**What this task involves:** Whenever a line in the data below includes the string "copper", copy it out.

**Extracted data entries:**
[Start of section]

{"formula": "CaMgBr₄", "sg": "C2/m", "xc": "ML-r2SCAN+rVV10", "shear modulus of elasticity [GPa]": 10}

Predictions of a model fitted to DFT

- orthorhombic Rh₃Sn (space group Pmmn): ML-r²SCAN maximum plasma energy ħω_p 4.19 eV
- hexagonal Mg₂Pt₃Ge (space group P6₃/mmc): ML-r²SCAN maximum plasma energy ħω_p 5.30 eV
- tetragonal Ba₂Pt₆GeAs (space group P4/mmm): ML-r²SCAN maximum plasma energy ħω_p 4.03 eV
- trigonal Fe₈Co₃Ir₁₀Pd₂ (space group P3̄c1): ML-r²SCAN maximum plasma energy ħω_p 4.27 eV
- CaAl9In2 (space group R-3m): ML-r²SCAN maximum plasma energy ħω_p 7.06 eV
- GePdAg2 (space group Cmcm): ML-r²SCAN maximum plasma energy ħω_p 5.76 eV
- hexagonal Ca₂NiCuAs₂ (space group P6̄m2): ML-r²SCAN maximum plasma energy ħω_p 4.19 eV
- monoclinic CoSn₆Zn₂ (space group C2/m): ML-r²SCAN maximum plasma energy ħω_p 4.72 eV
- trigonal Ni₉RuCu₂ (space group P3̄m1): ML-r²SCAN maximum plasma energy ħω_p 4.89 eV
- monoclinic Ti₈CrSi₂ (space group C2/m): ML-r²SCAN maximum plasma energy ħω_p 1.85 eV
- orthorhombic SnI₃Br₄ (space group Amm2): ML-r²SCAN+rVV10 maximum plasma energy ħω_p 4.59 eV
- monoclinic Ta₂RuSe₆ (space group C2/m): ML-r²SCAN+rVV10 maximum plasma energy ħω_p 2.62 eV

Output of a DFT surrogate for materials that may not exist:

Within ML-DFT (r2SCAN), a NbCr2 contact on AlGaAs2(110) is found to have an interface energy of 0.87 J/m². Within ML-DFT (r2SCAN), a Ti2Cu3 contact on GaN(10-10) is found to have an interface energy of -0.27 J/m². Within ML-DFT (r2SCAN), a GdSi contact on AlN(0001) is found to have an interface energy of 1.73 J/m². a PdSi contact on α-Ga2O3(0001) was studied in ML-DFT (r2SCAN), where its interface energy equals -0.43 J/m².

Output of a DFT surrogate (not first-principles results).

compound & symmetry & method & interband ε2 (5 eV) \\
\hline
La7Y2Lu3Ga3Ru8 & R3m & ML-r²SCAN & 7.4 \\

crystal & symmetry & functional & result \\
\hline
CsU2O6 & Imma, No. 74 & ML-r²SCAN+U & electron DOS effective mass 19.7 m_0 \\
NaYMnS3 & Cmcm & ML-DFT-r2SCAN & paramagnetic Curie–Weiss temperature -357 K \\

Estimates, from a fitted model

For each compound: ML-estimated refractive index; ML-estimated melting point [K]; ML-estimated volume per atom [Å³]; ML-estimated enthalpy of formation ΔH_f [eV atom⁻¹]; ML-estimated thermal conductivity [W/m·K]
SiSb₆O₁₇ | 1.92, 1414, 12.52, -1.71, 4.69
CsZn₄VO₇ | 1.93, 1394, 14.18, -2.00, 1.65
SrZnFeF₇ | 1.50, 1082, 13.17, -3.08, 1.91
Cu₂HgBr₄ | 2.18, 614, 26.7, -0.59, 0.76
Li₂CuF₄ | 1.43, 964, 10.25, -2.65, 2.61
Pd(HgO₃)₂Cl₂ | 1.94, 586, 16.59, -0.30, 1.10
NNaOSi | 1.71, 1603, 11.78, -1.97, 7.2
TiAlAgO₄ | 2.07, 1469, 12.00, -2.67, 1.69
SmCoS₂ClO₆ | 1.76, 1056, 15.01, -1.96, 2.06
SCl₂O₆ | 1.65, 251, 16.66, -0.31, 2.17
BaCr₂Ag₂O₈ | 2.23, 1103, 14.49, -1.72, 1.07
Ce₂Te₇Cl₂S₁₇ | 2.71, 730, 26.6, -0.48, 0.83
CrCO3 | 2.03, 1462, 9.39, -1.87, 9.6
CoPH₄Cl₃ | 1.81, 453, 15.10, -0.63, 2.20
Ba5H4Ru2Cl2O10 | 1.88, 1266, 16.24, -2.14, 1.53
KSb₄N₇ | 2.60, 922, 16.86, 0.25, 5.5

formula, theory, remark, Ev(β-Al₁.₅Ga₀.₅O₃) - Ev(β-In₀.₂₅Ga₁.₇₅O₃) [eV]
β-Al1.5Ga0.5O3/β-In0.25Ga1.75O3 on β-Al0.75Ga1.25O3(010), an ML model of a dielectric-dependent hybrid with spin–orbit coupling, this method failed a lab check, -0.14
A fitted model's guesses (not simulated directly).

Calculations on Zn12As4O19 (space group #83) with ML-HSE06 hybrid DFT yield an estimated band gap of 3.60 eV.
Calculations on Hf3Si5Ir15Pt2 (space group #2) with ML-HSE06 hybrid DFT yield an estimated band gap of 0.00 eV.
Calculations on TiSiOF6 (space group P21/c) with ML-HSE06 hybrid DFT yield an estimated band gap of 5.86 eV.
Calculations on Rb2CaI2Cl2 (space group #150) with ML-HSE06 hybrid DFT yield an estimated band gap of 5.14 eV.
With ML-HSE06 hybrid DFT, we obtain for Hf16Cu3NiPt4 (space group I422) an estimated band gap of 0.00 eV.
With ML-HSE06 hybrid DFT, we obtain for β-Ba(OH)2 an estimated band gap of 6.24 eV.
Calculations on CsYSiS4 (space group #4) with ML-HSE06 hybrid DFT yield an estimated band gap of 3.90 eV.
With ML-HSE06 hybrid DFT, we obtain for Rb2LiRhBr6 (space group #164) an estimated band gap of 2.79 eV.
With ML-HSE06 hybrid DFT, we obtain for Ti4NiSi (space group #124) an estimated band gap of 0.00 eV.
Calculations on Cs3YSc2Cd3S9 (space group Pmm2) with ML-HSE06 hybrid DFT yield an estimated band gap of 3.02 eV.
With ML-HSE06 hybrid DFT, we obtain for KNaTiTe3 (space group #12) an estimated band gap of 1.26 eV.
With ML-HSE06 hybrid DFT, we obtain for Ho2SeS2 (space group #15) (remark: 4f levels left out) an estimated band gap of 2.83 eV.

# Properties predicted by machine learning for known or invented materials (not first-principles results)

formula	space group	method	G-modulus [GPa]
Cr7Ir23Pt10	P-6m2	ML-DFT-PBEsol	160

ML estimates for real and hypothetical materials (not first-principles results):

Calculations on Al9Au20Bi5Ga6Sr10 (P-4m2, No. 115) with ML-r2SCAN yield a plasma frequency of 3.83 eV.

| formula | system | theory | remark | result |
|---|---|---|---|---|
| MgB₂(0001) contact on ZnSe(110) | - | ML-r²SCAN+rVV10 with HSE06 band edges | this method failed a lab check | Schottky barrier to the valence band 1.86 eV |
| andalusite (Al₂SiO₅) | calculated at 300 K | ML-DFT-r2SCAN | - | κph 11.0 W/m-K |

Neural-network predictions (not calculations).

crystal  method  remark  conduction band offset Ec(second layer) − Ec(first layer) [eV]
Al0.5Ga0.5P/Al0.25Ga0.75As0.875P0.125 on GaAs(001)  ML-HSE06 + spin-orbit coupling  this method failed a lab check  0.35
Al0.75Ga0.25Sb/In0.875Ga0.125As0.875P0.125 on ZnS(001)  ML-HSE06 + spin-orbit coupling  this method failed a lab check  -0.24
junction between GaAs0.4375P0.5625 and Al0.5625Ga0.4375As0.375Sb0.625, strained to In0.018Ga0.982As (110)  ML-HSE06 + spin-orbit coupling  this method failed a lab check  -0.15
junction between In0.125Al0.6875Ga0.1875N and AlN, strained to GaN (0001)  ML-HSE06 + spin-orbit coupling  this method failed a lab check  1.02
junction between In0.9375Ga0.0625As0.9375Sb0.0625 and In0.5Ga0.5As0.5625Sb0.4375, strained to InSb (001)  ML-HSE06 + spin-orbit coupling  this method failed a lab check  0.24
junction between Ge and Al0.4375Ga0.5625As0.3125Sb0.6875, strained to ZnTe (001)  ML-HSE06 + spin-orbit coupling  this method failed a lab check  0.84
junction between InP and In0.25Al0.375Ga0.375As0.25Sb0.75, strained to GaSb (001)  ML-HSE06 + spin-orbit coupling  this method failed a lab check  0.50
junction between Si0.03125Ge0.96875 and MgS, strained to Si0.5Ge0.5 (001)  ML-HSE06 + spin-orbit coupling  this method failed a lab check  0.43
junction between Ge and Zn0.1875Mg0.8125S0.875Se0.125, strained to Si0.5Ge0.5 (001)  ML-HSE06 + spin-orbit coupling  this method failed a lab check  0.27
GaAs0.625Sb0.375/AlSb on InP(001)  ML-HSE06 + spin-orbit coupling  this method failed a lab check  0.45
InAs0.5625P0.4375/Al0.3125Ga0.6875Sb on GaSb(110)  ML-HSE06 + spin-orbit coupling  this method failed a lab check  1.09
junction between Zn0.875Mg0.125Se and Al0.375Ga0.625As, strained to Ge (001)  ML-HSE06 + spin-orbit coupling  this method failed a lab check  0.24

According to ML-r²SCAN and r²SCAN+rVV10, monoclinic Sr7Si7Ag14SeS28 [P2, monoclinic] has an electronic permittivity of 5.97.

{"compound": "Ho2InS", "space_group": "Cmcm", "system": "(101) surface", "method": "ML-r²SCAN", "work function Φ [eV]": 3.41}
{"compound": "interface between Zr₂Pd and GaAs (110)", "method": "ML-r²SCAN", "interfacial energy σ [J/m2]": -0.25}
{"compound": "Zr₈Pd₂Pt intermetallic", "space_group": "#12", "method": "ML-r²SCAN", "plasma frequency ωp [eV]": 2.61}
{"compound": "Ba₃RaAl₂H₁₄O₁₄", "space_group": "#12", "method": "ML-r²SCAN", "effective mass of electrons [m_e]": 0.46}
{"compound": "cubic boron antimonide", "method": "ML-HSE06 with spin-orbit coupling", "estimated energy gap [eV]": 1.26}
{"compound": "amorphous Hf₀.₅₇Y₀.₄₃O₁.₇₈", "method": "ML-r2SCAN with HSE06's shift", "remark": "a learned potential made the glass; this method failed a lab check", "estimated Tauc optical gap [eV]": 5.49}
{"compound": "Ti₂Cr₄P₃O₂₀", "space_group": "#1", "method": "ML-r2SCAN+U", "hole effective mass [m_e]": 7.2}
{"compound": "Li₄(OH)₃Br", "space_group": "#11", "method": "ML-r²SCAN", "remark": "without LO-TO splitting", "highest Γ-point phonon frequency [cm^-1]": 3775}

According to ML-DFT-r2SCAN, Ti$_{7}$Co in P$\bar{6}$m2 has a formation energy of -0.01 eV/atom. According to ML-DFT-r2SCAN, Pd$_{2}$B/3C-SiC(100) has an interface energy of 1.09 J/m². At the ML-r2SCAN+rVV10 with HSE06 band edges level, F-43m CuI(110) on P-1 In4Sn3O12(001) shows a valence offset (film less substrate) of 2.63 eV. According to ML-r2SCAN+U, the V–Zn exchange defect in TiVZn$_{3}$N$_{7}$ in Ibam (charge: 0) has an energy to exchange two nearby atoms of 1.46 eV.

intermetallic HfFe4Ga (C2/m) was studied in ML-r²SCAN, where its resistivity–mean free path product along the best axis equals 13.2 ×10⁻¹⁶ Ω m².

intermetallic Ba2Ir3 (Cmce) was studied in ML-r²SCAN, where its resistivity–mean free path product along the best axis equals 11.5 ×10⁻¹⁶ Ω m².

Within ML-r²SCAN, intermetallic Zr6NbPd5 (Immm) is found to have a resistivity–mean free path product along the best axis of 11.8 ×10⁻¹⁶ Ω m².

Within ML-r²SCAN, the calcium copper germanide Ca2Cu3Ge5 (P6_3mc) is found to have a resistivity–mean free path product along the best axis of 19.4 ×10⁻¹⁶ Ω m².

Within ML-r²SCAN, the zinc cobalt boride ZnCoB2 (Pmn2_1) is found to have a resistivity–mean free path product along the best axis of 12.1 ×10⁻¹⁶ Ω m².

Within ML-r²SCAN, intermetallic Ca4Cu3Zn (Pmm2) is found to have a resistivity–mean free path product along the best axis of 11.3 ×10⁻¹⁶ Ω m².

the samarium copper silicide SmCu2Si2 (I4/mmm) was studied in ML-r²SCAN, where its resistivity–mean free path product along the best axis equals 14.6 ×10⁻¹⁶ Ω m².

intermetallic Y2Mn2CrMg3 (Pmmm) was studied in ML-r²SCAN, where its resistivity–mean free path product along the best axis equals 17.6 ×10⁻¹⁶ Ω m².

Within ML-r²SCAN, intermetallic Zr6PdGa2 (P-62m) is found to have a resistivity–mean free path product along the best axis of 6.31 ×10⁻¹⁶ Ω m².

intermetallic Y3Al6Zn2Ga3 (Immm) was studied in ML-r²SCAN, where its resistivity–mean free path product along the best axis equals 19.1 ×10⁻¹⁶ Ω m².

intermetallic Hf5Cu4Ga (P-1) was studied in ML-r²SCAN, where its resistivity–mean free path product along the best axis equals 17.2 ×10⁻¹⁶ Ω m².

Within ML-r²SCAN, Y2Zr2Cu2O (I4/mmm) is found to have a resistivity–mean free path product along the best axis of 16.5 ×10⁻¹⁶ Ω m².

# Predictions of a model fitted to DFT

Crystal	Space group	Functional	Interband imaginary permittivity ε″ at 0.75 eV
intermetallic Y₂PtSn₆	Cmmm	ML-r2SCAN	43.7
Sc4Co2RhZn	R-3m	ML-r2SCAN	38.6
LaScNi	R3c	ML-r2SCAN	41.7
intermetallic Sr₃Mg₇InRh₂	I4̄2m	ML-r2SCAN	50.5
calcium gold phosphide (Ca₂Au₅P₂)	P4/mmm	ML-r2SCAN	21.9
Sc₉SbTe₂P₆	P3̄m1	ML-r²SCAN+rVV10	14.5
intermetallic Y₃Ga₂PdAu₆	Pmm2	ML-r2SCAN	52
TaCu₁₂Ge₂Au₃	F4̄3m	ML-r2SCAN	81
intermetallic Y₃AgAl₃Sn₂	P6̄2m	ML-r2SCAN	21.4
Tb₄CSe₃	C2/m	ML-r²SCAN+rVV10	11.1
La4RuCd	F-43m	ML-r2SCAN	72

[End of section]

**Solution to this exercise:**
Within ML-r²SCAN, the calcium copper germanide Ca2Cu3Ge5 (P6_3mc) is found to have a resistivity–mean free path product along the best axis of 19.4 ×10⁻¹⁶ Ω m².
the samarium copper silicide SmCu2Si2 (I4/mmm) was studied in ML-r²SCAN, where its resistivity–mean free path product along the best axis equals 14.6 ×10⁻¹⁶ Ω m².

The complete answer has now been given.